• [Exercise details] Up to and including the line with "defect, optimal growth", please set down the entries below exactly, starting from the first line.

═════ Excerpted data

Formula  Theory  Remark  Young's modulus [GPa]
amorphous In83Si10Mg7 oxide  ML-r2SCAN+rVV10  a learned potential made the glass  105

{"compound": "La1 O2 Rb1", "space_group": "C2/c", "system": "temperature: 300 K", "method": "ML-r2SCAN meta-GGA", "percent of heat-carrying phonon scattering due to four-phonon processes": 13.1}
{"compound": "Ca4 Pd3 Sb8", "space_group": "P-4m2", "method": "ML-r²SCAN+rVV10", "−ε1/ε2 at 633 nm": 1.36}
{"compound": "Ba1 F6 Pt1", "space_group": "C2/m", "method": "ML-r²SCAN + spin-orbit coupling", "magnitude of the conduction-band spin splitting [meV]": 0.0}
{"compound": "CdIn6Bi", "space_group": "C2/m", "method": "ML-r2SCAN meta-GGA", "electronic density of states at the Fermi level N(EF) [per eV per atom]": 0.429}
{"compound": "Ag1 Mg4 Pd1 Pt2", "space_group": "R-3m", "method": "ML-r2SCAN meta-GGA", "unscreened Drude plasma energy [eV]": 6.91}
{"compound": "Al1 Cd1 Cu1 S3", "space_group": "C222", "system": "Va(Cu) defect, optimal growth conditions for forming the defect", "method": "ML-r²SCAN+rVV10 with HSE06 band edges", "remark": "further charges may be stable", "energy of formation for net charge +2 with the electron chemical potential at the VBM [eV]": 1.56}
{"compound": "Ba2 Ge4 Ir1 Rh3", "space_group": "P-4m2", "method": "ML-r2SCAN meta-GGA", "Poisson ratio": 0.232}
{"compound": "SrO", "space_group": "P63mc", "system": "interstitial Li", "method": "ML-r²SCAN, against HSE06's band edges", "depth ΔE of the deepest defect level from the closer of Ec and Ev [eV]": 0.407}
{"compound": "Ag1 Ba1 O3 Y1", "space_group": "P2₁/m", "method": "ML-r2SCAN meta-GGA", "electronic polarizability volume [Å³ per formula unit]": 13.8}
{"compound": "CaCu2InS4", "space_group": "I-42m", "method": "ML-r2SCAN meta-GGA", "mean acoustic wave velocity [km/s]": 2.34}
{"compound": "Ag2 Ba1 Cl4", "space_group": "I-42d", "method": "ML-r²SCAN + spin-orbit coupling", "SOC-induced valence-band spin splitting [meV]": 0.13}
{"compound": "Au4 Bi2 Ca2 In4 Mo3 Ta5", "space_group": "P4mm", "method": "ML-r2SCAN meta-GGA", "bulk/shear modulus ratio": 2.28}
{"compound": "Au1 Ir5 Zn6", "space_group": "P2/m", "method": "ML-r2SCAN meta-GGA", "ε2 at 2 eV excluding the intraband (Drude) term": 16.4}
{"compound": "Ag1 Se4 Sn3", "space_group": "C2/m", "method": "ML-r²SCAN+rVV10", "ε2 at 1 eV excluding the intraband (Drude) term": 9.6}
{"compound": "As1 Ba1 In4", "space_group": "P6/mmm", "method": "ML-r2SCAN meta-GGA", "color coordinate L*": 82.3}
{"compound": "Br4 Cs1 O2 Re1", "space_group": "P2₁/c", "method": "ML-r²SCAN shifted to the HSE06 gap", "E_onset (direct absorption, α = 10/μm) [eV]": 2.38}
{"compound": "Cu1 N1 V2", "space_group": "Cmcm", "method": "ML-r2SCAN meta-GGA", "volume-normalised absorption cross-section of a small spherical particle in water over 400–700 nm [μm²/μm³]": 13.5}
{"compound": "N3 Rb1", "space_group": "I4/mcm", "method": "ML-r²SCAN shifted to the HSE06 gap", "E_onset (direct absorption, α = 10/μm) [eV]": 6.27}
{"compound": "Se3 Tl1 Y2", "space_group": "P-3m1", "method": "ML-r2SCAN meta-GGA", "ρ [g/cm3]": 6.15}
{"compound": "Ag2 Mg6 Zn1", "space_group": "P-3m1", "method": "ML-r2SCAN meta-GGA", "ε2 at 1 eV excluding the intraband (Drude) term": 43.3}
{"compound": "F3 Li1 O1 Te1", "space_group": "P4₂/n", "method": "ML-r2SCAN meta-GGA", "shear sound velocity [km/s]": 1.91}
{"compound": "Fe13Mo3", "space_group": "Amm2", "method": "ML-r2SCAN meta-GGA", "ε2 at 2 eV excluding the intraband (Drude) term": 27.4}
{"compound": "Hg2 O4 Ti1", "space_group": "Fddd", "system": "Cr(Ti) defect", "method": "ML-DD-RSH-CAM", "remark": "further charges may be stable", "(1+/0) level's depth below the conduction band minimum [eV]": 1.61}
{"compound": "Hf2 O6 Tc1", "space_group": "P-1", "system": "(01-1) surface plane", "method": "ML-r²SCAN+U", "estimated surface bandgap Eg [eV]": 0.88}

══════════

• [Your response]
Formula  Theory  Remark  Young's modulus [GPa]
amorphous In83Si10Mg7 oxide  ML-r2SCAN+rVV10  a learned potential made the glass  105

{"compound": "La1 O2 Rb1", "space_group": "C2/c", "system": "temperature: 300 K", "method": "ML-r2SCAN meta-GGA", "percent of heat-carrying phonon scattering due to four-phonon processes": 13.1}
{"compound": "Ca4 Pd3 Sb8", "space_group": "P-4m2", "method": "ML-r²SCAN+rVV10", "−ε1/ε2 at 633 nm": 1.36}
{"compound": "Ba1 F6 Pt1", "space_group": "C2/m", "method": "ML-r²SCAN + spin-orbit coupling", "magnitude of the conduction-band spin splitting [meV]": 0.0}
{"compound": "CdIn6Bi", "space_group": "C2/m", "method": "ML-r2SCAN meta-GGA", "electronic density of states at the Fermi level N(EF) [per eV per atom]": 0.429}
{"compound": "Ag1 Mg4 Pd1 Pt2", "space_group": "R-3m", "method": "ML-r2SCAN meta-GGA", "unscreened Drude plasma energy [eV]": 6.91}
{"compound": "Al1 Cd1 Cu1 S3", "space_group": "C222", "system": "Va(Cu) defect, optimal growth conditions for forming the defect", "method": "ML-r²SCAN+rVV10 with HSE06 band edges", "remark": "further charges may be stable", "energy of formation for net charge +2 with the electron chemical potential at the VBM [eV]": 1.56}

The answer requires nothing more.